Problem requirements. Retype, word for word, each line between the lines holding "Li -10.025 0.01 -0.084" and "Li -2.523 4.391 -0.039", inclusive, and leave the rest of the data alone.

Saved entries:
┄┄┄┄┄┄┄┄┄┄
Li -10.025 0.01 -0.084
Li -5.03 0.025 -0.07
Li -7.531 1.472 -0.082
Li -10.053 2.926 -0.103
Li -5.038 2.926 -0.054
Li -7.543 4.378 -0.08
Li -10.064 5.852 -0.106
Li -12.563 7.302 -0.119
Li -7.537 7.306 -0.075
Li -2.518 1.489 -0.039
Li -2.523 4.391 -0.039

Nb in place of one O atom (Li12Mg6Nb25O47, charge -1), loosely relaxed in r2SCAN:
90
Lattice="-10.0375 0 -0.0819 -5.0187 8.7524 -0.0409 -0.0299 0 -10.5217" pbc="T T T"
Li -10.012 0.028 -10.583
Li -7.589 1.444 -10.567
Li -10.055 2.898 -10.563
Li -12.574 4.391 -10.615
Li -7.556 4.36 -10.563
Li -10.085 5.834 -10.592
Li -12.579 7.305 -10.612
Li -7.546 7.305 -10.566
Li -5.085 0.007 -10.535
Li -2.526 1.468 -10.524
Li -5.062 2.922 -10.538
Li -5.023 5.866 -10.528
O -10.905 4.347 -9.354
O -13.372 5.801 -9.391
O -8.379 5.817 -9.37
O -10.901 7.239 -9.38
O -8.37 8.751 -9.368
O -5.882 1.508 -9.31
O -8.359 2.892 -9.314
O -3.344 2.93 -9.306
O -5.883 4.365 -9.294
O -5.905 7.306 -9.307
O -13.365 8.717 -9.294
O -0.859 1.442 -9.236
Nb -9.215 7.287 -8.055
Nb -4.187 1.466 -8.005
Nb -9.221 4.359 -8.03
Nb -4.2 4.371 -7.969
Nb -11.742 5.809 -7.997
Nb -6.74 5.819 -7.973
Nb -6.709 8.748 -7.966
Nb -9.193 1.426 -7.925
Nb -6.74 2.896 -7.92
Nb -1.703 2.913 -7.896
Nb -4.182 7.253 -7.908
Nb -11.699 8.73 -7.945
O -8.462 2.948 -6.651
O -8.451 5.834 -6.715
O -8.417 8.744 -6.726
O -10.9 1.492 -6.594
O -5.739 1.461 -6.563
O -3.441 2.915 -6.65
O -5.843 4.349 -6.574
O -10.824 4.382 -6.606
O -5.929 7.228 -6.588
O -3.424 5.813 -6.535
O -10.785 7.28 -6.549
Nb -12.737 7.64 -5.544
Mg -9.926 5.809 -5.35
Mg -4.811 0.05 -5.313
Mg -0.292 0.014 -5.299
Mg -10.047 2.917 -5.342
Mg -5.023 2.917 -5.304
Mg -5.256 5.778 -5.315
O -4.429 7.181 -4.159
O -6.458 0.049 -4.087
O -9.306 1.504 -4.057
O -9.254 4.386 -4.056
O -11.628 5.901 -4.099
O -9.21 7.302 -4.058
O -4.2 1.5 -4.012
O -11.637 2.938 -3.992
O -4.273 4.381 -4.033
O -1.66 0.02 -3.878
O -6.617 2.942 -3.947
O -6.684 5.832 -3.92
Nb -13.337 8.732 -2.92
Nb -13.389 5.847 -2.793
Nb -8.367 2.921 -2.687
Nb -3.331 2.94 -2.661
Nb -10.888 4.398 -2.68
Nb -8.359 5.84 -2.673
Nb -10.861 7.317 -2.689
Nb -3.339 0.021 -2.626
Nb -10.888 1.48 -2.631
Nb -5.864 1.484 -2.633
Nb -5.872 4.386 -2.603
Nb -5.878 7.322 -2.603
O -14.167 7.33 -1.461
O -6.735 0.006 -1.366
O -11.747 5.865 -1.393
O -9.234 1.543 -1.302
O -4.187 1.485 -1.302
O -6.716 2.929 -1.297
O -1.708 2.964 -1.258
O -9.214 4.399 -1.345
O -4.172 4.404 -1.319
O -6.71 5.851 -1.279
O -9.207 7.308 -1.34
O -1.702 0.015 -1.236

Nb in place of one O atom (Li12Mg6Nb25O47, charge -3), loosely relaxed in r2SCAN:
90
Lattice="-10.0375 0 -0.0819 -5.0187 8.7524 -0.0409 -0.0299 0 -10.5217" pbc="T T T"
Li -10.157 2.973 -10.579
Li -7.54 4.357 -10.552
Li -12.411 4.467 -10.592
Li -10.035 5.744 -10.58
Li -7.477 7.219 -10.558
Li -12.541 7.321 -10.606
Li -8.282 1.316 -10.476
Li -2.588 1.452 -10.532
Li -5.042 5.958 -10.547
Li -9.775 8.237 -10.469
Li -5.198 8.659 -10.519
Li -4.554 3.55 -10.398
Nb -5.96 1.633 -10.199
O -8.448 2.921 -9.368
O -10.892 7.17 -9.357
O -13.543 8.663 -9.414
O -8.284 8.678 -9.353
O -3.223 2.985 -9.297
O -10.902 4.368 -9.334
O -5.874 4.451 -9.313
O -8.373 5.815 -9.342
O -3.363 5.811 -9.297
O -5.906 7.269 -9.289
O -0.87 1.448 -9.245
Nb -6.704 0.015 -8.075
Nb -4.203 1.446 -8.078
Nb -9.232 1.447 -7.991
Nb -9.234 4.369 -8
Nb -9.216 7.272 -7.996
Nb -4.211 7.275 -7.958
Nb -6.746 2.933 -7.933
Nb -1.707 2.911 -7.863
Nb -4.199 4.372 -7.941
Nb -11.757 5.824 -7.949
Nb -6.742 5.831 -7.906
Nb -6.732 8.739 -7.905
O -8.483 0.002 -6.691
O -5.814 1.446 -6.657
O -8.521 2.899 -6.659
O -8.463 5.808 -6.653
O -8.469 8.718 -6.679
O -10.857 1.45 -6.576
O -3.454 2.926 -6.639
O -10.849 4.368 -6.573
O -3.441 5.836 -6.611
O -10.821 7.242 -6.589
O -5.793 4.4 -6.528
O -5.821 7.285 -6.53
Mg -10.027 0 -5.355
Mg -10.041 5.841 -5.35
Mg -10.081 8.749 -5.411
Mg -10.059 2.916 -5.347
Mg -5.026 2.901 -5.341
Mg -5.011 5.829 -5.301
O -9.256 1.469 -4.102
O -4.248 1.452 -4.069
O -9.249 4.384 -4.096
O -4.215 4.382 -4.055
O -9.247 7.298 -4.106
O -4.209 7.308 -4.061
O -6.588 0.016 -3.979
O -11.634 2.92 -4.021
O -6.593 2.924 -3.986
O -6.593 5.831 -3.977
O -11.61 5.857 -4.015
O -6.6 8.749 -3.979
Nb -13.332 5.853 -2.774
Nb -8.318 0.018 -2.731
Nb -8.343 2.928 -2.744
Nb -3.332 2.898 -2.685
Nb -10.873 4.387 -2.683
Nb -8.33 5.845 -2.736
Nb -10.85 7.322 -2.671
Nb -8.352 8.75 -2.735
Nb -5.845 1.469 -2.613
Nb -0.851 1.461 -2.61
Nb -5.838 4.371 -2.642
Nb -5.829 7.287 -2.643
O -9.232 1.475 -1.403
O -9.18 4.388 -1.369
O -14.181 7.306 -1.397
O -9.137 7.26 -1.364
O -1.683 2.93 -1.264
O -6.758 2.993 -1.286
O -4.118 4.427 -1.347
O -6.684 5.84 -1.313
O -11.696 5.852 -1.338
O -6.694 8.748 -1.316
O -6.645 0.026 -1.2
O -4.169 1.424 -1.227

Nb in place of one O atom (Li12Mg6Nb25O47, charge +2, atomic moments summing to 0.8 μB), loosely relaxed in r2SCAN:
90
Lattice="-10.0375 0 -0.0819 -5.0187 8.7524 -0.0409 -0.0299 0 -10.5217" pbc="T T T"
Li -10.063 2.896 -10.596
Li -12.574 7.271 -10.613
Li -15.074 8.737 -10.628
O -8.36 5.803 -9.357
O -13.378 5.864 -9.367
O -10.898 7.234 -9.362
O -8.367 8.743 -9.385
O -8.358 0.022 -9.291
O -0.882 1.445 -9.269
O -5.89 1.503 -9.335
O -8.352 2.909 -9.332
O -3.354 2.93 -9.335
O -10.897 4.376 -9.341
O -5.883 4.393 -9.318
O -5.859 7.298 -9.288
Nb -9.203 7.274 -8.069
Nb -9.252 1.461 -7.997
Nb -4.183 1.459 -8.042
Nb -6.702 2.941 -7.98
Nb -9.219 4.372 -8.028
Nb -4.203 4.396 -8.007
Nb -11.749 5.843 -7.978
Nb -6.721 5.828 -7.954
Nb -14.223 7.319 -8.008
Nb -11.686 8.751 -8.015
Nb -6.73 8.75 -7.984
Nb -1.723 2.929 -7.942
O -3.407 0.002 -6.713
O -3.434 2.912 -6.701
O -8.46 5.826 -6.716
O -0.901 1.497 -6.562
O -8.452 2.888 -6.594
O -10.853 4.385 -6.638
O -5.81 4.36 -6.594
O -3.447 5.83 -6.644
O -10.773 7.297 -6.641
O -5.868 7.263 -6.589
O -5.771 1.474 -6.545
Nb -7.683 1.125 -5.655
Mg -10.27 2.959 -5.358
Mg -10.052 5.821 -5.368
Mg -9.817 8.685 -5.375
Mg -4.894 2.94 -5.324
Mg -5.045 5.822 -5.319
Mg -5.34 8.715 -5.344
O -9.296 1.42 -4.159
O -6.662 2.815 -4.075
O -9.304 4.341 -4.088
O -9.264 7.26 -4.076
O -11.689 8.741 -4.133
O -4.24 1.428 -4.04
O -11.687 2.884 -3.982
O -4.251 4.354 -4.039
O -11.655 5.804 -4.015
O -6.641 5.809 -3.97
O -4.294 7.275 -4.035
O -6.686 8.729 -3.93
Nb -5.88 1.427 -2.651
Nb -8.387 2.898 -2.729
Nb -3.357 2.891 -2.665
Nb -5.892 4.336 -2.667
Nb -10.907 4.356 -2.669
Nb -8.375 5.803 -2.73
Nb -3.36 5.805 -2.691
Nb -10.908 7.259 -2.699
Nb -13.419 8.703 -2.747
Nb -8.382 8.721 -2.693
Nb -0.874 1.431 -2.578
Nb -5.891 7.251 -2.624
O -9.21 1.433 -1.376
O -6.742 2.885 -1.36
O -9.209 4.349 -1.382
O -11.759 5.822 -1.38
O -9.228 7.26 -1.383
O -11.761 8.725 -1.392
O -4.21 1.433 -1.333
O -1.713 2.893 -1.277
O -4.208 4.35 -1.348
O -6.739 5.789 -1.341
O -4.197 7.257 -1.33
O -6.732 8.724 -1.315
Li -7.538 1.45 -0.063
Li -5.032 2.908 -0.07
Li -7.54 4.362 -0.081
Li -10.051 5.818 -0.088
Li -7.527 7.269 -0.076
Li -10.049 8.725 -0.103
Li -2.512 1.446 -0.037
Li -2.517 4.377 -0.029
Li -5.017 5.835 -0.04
┄┄┄┄┄┄┄┄┄┄
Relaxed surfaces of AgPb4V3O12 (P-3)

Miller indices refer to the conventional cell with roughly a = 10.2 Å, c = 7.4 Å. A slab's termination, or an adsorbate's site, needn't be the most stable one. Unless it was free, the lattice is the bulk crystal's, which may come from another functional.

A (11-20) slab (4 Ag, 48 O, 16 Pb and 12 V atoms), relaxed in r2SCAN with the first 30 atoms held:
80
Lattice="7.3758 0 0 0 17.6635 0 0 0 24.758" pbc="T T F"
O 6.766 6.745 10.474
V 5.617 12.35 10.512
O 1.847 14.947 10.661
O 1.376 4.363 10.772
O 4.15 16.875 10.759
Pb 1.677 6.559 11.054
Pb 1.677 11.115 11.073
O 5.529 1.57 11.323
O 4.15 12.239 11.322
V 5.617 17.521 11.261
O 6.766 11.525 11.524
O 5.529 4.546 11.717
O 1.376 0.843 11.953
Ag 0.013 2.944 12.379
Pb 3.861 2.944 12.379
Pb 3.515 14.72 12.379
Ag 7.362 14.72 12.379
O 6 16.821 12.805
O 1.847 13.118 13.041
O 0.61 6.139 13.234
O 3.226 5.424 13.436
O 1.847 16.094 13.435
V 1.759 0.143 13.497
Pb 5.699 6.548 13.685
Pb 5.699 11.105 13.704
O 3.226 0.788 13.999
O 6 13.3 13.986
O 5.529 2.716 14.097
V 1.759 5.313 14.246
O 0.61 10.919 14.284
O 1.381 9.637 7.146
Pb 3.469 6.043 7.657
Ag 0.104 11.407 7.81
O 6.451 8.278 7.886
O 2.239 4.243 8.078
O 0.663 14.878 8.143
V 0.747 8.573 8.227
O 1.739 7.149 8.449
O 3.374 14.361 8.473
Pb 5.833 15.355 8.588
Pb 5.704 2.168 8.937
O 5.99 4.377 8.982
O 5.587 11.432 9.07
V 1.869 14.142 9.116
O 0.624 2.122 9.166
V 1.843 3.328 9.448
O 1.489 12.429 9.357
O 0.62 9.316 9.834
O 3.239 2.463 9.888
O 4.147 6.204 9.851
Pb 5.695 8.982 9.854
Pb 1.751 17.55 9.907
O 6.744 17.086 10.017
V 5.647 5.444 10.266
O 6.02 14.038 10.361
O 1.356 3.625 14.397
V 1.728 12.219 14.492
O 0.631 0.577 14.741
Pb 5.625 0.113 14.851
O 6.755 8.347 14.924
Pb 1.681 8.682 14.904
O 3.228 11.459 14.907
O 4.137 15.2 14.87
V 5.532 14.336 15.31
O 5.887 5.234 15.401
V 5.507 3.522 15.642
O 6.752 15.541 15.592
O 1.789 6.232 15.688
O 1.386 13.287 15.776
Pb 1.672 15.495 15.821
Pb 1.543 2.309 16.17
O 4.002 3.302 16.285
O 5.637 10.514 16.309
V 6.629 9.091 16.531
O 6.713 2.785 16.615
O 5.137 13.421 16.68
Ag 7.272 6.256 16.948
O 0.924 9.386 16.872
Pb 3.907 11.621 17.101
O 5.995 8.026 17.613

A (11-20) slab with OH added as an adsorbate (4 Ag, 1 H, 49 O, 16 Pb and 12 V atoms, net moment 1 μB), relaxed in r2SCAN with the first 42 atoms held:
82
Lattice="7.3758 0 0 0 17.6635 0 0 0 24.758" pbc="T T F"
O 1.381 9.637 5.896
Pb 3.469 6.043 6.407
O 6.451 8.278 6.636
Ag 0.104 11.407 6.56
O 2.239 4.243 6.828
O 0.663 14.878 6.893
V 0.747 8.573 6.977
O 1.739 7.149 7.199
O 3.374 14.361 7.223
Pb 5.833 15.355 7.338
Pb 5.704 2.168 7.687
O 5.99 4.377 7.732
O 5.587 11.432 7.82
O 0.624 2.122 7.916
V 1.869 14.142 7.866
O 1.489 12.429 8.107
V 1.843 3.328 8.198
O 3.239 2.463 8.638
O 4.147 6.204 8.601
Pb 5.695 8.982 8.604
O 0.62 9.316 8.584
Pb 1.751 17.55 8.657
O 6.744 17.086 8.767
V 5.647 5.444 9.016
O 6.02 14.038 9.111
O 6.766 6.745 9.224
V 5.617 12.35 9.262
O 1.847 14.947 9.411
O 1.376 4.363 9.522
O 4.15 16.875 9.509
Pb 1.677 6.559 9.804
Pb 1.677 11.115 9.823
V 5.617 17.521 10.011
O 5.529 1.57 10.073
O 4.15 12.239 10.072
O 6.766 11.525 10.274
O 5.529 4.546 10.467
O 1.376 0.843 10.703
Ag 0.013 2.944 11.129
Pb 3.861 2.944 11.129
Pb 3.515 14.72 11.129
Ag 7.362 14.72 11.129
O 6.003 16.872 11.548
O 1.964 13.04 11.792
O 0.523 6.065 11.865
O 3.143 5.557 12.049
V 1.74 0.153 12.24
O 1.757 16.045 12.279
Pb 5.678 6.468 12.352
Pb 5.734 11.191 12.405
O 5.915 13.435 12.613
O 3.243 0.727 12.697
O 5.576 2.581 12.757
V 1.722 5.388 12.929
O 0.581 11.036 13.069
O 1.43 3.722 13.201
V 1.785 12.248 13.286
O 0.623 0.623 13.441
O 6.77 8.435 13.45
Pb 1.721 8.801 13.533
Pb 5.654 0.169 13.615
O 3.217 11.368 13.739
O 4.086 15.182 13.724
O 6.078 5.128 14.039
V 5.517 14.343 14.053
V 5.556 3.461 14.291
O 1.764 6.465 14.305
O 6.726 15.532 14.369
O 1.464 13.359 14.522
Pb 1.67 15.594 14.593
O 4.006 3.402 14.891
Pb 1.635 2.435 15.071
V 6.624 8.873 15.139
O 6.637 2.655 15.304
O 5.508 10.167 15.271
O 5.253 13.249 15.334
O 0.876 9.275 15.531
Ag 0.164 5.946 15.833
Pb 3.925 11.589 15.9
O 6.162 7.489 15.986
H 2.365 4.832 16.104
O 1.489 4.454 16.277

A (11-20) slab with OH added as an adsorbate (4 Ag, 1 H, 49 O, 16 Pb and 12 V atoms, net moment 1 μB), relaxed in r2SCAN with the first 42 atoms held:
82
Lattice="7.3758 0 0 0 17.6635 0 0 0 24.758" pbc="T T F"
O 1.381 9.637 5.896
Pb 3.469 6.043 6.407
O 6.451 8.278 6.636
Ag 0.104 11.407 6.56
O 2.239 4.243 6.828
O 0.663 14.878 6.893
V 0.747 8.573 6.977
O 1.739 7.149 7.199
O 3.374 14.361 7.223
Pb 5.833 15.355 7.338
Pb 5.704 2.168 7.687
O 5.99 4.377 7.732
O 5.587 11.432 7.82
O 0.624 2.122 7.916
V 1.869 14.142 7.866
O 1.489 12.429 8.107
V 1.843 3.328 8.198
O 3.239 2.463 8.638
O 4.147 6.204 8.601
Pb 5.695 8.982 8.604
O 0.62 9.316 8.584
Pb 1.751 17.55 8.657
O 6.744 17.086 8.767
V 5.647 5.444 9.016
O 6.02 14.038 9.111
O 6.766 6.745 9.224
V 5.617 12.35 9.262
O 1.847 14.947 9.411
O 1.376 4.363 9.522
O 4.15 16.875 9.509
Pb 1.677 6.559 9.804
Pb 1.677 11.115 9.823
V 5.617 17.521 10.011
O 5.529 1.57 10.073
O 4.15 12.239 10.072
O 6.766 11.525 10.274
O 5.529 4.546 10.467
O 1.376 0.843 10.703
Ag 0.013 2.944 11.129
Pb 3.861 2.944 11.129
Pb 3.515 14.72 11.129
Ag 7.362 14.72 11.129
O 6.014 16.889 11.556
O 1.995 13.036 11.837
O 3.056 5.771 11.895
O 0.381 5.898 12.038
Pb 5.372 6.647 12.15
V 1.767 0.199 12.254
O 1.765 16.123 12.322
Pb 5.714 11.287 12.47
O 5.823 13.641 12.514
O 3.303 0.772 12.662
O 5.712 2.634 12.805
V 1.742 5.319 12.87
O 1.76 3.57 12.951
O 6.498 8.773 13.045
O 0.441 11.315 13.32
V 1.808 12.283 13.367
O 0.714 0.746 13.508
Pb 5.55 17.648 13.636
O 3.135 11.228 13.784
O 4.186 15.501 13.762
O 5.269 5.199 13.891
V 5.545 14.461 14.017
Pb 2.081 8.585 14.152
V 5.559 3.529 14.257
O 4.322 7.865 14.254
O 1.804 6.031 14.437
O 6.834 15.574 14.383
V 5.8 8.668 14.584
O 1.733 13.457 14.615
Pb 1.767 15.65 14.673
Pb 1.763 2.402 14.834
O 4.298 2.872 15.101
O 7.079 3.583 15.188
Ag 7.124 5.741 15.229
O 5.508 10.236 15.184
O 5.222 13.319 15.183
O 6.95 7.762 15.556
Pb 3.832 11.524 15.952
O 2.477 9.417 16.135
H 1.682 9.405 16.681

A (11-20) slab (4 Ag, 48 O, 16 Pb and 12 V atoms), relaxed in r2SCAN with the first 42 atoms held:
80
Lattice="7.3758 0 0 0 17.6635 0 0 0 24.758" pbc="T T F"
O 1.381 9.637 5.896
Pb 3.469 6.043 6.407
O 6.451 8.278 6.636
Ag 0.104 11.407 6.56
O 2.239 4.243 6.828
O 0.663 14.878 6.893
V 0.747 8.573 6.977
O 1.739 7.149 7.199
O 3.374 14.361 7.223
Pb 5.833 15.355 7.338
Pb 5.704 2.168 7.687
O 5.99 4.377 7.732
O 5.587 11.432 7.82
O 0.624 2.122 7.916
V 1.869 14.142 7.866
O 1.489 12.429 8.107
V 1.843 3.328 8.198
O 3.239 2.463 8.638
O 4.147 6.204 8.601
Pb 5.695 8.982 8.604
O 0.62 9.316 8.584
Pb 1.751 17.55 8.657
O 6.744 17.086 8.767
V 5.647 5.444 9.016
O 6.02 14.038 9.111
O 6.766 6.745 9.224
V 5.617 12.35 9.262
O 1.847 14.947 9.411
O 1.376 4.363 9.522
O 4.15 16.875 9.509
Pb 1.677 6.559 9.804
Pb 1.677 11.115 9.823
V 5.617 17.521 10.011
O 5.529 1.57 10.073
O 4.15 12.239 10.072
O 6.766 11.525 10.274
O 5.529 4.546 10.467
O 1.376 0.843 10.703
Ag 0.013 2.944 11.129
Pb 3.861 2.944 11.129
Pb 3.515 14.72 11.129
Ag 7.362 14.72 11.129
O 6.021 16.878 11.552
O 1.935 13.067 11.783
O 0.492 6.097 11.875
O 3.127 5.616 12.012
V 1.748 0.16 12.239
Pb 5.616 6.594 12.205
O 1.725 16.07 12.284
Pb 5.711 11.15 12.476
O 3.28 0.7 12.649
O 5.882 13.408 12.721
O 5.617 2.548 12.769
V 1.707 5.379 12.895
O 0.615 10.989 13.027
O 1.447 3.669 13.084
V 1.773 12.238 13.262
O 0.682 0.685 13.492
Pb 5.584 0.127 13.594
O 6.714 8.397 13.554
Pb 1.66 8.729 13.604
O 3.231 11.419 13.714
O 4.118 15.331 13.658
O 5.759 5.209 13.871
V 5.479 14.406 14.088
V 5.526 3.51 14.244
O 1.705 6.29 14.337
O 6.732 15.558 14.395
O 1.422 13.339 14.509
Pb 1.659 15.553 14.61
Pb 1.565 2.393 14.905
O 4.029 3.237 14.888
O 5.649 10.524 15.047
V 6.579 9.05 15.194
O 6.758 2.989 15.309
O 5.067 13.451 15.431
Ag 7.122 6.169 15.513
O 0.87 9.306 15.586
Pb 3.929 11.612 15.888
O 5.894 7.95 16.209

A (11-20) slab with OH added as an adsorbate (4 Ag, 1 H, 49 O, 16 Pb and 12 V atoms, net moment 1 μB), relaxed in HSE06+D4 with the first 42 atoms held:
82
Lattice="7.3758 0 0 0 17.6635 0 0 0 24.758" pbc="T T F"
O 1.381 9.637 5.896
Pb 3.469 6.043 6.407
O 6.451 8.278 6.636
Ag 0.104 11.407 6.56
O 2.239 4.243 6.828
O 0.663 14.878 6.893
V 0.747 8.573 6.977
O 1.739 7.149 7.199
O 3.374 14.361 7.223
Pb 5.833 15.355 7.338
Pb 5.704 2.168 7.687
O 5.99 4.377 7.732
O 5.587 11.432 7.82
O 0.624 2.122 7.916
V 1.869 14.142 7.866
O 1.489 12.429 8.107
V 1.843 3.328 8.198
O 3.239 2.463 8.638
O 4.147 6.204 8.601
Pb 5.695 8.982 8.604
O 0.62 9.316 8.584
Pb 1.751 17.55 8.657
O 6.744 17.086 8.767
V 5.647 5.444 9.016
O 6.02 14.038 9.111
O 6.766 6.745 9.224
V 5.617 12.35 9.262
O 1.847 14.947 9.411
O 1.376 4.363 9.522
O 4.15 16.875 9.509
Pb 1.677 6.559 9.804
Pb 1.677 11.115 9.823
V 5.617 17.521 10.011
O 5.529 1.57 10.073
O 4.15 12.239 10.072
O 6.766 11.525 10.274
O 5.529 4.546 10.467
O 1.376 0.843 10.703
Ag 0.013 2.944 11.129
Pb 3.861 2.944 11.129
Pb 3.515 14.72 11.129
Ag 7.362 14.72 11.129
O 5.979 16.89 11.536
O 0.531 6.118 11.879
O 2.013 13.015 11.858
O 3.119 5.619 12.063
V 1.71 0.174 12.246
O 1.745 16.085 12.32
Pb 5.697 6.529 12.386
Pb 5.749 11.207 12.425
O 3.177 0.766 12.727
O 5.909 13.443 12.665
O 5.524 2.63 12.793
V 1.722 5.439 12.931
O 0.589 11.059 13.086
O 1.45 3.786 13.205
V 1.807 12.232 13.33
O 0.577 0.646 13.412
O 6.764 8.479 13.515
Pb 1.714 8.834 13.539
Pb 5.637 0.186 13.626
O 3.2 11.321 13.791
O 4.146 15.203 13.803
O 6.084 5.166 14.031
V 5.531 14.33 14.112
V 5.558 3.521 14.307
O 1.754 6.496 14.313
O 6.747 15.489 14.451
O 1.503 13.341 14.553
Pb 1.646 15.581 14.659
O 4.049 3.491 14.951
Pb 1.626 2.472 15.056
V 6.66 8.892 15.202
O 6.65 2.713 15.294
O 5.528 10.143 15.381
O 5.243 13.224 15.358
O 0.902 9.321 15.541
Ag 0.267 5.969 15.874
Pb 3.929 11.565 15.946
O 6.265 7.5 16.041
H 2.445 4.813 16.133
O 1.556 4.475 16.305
┄┄┄┄┄┄┄┄┄┄
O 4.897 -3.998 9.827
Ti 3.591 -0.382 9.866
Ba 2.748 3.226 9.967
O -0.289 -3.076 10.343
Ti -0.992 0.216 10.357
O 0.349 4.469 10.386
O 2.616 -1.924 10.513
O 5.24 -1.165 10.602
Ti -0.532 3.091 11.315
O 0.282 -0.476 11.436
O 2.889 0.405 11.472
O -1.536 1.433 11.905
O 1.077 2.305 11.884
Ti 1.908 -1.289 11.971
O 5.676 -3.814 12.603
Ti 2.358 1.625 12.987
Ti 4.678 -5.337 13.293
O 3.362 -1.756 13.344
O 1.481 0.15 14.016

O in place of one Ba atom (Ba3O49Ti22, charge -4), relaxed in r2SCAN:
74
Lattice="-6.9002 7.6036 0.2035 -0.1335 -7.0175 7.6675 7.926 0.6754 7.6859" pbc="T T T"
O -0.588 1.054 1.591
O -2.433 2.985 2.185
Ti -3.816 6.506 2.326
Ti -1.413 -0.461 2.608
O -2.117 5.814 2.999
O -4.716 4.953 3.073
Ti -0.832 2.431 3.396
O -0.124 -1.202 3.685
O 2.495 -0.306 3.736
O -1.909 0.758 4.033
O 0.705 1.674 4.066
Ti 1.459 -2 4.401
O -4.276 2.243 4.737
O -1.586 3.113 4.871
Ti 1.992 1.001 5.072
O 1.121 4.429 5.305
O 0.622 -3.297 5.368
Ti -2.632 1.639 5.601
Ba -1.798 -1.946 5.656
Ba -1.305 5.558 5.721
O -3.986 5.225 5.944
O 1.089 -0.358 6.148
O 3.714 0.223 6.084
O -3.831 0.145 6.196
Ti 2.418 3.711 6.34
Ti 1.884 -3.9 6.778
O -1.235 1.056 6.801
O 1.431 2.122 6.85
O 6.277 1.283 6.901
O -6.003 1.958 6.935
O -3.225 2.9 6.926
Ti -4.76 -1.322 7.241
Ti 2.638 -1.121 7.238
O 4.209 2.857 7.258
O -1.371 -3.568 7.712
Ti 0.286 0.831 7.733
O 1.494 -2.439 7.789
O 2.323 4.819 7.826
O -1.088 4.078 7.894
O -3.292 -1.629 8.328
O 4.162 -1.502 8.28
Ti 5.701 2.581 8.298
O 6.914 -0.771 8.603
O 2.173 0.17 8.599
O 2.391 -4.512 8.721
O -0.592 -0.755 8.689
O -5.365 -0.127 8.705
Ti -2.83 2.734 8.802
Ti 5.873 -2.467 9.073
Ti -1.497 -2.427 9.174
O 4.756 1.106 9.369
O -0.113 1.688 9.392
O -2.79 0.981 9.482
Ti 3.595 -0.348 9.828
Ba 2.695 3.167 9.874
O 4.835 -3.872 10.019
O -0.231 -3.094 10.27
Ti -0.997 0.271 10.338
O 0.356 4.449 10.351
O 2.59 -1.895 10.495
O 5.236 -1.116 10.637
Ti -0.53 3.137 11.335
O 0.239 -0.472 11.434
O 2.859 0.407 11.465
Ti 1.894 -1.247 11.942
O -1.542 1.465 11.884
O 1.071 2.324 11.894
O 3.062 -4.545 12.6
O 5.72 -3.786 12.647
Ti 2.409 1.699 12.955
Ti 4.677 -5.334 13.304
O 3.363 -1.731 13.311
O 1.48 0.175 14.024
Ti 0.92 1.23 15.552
┄┄┄┄┄┄┄┄┄┄
Expected answer.
Li -10.025 0.01 -0.084
Li -5.03 0.025 -0.07
Li -7.531 1.472 -0.082
Li -10.053 2.926 -0.103
Li -5.038 2.926 -0.054
Li -7.543 4.378 -0.08
Li -10.064 5.852 -0.106
Li -12.563 7.302 -0.119
Li -7.537 7.306 -0.075
Li -2.518 1.489 -0.039
Li -2.523 4.391 -0.039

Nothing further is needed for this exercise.